### TASK TO CARRY OUT
Each line of the records containing "VASP" is to be copied out and returned.

Segment Open

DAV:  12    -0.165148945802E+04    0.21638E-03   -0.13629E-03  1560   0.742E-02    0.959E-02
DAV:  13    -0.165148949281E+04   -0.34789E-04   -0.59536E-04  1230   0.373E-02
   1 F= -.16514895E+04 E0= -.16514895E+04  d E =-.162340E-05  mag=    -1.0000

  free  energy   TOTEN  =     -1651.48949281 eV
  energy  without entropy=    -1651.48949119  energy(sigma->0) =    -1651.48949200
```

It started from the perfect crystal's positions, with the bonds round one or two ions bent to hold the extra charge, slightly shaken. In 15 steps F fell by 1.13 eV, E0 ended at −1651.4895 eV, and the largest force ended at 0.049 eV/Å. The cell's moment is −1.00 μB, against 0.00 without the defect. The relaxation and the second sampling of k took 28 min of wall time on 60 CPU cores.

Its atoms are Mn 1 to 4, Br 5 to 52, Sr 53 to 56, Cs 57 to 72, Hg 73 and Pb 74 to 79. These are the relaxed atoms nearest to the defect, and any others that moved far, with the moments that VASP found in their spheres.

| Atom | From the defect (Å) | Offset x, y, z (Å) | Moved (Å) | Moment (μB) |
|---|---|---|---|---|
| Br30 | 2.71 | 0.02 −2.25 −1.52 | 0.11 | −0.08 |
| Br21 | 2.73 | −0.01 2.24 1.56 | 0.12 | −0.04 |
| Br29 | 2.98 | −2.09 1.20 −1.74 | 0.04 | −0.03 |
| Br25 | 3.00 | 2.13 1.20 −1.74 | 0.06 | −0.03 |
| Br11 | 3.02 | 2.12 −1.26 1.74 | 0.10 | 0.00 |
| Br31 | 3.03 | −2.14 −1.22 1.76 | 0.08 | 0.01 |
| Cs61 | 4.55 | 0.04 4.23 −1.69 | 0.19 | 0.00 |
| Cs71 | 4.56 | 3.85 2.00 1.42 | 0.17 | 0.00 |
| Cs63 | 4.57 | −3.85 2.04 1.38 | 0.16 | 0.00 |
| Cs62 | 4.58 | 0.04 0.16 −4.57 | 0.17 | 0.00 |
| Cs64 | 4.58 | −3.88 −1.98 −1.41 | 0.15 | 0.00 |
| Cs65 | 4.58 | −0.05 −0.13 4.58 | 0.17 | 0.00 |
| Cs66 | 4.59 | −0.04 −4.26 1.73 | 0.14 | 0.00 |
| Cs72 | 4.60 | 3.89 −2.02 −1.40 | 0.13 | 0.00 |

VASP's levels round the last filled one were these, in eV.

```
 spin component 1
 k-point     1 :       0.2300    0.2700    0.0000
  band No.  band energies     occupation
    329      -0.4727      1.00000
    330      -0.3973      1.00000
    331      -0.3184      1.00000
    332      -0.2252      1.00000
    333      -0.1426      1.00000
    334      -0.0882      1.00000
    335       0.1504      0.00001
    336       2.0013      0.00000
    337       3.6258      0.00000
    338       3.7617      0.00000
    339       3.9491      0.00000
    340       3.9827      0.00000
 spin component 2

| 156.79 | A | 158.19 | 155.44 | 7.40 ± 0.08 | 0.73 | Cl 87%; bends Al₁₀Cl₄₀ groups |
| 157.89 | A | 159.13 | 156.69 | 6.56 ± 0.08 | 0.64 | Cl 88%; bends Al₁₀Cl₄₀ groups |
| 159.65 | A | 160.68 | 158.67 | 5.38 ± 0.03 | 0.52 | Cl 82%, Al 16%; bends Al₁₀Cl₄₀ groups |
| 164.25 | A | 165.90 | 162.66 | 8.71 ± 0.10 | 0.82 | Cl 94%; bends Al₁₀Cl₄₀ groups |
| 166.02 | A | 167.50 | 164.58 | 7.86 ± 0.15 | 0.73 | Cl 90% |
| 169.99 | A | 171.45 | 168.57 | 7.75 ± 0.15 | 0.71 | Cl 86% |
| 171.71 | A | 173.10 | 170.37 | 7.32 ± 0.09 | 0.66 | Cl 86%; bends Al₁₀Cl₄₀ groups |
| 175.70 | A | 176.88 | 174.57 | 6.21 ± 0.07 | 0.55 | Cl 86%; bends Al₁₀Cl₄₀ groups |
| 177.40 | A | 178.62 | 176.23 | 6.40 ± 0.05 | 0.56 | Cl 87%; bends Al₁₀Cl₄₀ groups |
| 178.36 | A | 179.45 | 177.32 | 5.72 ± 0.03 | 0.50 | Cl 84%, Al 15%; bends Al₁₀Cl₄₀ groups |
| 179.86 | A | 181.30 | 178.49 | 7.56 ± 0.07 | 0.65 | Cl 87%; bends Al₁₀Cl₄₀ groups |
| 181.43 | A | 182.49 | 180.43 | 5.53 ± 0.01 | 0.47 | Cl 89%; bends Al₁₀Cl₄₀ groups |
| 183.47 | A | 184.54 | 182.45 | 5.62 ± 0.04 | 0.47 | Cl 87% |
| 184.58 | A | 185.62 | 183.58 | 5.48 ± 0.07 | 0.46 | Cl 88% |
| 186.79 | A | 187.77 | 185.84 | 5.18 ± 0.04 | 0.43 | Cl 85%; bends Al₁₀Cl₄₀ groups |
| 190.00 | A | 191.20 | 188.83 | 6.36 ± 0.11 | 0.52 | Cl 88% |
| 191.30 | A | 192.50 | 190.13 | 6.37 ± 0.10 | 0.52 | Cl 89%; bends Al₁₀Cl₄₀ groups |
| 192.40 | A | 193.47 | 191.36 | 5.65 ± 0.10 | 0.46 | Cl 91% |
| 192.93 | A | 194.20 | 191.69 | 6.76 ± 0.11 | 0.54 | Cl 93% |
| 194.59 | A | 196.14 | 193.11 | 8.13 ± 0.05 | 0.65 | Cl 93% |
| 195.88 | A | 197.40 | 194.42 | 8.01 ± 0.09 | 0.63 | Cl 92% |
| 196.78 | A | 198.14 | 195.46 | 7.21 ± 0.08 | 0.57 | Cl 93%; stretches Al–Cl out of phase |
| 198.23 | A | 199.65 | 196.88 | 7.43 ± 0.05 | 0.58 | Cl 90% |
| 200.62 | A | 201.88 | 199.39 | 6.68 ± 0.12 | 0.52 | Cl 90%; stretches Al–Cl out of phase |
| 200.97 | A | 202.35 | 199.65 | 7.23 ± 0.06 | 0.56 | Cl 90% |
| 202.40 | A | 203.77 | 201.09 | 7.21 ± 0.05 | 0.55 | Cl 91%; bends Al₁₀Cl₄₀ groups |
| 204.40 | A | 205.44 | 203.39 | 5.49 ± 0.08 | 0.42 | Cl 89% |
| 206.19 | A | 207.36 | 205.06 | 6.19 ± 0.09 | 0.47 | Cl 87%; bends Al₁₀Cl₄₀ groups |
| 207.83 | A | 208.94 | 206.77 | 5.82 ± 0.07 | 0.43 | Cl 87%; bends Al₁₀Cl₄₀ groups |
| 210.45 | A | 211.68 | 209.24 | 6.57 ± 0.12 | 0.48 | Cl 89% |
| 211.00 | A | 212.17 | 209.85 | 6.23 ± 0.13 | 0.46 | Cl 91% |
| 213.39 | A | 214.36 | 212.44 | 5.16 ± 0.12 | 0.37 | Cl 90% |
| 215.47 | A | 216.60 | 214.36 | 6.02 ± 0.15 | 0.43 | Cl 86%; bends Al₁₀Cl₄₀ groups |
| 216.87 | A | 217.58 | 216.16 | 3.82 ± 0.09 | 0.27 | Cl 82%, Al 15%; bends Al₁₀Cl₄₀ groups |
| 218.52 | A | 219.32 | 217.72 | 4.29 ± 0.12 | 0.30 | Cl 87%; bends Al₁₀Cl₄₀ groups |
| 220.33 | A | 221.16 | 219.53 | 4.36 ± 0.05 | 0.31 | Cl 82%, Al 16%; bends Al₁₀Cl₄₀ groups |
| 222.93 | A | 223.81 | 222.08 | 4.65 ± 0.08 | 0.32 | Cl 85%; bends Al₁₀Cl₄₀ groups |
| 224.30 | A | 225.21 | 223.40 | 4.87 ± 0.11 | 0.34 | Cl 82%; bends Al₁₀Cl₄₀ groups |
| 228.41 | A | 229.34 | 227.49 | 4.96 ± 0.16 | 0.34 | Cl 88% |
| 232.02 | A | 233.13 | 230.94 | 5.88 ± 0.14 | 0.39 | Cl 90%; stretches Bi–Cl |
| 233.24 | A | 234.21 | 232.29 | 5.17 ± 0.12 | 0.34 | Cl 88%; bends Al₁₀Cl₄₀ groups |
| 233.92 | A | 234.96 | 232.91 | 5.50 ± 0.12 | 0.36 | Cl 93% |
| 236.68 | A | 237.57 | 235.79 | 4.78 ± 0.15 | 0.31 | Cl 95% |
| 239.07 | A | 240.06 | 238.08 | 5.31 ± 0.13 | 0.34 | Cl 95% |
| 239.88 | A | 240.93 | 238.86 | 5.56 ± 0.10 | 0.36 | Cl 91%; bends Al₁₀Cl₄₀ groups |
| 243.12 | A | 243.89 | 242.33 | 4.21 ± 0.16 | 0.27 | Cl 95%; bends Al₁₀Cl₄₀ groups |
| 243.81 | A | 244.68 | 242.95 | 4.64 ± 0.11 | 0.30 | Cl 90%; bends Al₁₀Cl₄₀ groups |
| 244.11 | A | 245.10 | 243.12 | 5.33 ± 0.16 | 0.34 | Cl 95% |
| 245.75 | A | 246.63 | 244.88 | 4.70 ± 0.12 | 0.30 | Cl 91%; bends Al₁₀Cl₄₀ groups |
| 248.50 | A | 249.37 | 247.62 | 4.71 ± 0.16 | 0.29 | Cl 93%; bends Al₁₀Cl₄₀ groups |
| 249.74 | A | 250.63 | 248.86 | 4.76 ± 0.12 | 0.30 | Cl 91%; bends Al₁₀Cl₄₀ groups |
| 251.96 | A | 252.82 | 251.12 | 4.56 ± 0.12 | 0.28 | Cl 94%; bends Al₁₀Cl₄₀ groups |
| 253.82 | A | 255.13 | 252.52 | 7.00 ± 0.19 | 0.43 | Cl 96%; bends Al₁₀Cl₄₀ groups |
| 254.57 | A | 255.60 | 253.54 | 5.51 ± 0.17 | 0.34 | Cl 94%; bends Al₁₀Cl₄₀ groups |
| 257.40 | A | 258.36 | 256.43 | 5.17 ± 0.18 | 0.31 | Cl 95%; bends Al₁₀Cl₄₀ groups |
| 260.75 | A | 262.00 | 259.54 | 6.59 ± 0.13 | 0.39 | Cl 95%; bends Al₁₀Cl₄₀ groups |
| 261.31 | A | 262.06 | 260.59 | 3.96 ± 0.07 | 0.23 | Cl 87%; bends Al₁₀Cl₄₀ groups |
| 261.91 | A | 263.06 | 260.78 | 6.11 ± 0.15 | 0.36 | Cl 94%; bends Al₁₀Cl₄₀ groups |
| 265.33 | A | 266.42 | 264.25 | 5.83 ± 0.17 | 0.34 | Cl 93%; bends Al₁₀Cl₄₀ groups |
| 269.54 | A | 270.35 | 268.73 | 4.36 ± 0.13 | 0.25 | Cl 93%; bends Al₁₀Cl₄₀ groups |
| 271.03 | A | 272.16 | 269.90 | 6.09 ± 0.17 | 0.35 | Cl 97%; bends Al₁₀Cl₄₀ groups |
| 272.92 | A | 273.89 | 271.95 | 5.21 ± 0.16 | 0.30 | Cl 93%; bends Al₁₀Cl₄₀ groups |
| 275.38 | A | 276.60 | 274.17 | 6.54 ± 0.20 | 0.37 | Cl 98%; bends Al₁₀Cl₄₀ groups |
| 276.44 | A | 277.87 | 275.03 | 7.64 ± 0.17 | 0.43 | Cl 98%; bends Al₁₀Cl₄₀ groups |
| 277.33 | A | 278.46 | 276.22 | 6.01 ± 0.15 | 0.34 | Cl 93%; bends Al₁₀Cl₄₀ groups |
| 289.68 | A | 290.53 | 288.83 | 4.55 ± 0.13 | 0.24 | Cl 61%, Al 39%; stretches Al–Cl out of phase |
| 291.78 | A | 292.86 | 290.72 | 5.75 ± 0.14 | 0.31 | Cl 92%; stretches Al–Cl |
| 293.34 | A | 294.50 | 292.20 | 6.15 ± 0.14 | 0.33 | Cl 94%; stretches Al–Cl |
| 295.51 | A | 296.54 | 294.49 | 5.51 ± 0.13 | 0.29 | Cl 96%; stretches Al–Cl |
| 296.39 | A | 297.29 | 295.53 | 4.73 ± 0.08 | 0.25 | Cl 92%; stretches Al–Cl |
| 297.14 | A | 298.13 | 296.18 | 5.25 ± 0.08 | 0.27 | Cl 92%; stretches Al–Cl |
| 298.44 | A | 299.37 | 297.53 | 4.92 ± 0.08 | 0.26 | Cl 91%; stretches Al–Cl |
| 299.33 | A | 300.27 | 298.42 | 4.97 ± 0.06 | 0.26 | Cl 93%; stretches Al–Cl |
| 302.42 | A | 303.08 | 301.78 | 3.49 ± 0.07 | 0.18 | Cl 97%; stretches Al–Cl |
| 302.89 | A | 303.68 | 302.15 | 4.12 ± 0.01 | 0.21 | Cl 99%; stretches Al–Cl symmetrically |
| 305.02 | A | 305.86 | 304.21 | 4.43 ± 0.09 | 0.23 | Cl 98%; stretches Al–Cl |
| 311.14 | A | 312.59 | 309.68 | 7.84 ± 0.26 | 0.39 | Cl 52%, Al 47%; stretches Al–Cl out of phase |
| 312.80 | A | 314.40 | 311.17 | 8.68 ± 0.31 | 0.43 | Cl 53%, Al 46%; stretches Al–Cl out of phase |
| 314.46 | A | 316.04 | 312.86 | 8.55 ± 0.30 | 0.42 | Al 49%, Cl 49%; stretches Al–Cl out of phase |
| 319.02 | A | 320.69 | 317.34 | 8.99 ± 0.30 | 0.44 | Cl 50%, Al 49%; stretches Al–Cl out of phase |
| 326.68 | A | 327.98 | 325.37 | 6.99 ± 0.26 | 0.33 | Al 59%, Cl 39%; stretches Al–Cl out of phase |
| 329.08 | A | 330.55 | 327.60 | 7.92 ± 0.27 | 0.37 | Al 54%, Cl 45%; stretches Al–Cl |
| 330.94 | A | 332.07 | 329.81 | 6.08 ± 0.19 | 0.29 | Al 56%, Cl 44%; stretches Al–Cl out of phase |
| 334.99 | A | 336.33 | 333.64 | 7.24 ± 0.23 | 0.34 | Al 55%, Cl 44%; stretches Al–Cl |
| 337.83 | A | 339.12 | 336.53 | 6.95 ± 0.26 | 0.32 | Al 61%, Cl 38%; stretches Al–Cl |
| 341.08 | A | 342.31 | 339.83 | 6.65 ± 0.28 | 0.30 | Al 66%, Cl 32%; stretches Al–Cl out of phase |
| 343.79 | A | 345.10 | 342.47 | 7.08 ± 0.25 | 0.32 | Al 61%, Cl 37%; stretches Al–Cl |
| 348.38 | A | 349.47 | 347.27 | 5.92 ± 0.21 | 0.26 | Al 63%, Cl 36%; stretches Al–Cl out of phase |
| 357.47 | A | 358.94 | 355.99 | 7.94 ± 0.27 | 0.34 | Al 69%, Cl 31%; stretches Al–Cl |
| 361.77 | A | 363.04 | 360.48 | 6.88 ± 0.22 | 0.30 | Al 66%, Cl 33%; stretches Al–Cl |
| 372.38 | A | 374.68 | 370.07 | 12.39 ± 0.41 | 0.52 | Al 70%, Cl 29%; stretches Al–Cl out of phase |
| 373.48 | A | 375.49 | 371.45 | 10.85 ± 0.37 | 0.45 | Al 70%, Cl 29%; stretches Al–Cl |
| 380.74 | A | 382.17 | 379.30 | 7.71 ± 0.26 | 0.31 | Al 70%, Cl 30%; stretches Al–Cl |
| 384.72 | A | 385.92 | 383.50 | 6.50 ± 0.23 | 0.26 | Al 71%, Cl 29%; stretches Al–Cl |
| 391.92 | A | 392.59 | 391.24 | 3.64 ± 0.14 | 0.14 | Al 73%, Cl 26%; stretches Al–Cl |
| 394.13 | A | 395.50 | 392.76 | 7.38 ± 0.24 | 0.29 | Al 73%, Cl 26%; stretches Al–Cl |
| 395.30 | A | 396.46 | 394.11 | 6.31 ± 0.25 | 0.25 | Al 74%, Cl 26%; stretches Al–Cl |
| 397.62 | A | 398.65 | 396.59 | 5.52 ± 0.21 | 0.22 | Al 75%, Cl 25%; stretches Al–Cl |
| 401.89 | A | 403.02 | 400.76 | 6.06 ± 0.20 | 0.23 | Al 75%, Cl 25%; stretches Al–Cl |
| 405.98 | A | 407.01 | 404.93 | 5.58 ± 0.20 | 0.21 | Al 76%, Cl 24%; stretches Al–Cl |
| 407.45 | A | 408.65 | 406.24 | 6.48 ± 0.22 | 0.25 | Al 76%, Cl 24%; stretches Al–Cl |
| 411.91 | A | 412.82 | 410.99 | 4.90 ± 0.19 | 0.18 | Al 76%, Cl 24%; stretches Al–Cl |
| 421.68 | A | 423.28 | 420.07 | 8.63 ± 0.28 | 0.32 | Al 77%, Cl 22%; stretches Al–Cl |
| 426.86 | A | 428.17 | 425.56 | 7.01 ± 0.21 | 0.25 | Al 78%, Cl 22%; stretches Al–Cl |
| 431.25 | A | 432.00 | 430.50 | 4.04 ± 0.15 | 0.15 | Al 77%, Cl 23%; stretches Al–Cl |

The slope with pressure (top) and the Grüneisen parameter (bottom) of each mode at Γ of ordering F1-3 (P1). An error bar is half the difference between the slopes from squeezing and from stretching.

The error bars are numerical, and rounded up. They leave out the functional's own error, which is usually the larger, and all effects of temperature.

Segment Closed

### ANSWER TO THIS TASK
Its atoms are Mn 1 to 4, Br 5 to 52, Sr 53 to 56, Cs 57 to 72, Hg 73 and Pb 74 to 79. These are the relaxed atoms nearest to the defect, and any others that moved far, with the moments that VASP found in their spheres.
VASP's levels round the last filled one were these, in eV.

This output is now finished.